# [What is required]
Copy out all lines of the material below in which "case" occurs.

# [Data for the task]
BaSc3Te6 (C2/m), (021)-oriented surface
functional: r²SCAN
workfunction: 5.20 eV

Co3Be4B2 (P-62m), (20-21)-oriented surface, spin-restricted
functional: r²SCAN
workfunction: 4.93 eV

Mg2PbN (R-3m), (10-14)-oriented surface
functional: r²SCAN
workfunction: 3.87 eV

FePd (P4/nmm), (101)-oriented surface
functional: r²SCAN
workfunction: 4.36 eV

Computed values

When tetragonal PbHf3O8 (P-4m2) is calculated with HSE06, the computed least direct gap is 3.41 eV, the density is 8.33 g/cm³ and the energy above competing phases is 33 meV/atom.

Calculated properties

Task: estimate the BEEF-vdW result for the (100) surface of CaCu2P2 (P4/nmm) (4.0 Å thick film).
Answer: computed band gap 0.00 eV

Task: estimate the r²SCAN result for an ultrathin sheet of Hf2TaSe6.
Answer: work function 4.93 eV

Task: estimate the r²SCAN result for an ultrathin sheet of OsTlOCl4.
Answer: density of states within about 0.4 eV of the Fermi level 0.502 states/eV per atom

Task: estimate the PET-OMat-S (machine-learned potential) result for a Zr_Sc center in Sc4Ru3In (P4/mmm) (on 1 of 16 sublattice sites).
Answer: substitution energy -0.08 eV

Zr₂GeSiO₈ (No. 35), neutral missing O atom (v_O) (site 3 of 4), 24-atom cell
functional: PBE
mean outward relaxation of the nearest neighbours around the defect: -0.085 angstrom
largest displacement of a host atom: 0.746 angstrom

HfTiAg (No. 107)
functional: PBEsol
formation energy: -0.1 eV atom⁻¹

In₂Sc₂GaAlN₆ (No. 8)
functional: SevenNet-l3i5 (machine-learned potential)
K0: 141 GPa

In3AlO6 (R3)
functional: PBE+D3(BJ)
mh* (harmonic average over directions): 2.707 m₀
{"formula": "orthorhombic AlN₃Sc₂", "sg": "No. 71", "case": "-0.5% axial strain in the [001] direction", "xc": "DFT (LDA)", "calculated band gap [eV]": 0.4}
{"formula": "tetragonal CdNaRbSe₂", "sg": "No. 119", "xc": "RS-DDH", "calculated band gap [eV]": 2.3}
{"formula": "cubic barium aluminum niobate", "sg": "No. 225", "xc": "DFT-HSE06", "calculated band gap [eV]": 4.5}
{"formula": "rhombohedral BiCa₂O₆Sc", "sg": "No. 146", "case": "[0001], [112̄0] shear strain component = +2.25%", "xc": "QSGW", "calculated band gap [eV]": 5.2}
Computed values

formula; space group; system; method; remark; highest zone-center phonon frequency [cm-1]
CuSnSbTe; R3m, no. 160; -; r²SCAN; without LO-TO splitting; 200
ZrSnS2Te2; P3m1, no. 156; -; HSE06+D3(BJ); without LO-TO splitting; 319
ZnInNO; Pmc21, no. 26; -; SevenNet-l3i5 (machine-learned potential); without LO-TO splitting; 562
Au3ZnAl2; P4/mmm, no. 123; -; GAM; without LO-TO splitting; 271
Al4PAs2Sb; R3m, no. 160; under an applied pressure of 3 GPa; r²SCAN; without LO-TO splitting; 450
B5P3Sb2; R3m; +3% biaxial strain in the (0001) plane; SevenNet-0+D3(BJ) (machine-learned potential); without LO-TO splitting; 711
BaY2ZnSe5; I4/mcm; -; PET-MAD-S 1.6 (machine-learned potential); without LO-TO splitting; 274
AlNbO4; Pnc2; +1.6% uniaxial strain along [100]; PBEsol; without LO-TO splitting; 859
...
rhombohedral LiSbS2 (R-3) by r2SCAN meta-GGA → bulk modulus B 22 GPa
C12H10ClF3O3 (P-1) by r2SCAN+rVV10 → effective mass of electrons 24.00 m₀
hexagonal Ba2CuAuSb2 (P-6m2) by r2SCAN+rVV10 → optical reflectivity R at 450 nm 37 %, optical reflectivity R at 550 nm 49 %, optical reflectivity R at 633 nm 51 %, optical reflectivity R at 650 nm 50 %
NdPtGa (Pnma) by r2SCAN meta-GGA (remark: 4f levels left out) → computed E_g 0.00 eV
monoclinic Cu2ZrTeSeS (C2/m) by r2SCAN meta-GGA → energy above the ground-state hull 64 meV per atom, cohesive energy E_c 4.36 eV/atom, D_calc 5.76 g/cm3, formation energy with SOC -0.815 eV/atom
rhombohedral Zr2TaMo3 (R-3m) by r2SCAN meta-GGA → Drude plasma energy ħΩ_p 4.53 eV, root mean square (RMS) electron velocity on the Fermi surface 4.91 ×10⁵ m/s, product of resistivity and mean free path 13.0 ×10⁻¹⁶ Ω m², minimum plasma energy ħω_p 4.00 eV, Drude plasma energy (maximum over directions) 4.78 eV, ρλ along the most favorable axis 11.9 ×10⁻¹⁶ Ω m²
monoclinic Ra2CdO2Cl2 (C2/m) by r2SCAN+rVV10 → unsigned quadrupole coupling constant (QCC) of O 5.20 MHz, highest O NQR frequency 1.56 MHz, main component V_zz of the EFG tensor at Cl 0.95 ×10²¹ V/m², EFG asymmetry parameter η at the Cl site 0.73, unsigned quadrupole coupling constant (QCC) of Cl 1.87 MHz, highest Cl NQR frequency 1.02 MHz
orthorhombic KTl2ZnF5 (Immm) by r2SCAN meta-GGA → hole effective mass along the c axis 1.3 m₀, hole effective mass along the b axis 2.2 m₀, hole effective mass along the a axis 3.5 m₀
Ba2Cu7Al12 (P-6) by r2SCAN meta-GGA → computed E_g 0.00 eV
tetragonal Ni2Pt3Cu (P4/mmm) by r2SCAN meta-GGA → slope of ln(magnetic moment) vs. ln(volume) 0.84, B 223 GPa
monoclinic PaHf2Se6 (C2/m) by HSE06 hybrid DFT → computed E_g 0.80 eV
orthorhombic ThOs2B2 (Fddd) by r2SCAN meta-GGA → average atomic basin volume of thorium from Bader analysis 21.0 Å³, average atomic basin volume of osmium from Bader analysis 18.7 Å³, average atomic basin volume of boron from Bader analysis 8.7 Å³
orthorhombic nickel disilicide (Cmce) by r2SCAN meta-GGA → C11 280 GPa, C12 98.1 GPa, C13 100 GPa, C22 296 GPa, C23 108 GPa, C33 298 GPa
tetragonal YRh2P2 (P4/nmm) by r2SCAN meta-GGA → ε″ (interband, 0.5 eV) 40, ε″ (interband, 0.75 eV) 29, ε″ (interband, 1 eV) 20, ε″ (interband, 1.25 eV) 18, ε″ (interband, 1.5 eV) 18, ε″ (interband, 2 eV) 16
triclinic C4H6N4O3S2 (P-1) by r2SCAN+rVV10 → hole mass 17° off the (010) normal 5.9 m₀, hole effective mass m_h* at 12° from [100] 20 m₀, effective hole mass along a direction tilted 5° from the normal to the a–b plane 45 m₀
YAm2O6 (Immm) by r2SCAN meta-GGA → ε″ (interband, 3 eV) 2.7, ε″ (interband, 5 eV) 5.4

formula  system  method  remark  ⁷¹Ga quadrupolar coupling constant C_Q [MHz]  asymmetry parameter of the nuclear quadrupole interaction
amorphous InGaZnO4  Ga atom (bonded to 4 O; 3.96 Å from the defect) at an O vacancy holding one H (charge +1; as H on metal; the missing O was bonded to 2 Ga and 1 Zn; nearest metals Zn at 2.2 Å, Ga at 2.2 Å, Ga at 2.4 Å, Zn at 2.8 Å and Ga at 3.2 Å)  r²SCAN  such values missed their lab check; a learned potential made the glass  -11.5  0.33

# [Response to this task]
{"formula": "orthorhombic AlN₃Sc₂", "sg": "No. 71", "case": "-0.5% axial strain in the [001] direction", "xc": "DFT (LDA)", "calculated band gap [eV]": 0.4}
{"formula": "rhombohedral BiCa₂O₆Sc", "sg": "No. 146", "case": "[0001], [112̄0] shear strain component = +2.25%", "xc": "QSGW", "calculated band gap [eV]": 5.2}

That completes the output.